### Exercise aim
Find the line in the material below that contains "κph,min: 1.3 W m-1 K-1", then give it again, with all later lines, exactly as shown.

== Records provided ==

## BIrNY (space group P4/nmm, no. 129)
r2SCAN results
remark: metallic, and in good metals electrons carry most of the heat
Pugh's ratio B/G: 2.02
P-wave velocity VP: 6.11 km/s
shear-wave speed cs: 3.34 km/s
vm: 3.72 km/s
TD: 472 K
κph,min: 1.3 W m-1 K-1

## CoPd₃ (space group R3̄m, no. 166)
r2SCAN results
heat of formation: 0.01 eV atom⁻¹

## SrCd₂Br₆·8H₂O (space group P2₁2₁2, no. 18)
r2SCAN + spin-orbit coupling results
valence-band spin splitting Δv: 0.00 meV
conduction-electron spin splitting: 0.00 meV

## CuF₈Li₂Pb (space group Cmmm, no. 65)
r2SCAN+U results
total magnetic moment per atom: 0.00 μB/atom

===

### Finished exercise
κph,min: 1.3 W m-1 K-1

## CoPd₃ (space group R3̄m, no. 166)
r2SCAN results
heat of formation: 0.01 eV atom⁻¹

## SrCd₂Br₆·8H₂O (space group P2₁2₁2, no. 18)
r2SCAN + spin-orbit coupling results
valence-band spin splitting Δv: 0.00 meV
conduction-electron spin splitting: 0.00 meV

## CuF₈Li₂Pb (space group Cmmm, no. 65)
r2SCAN+U results
total magnetic moment per atom: 0.00 μB/atom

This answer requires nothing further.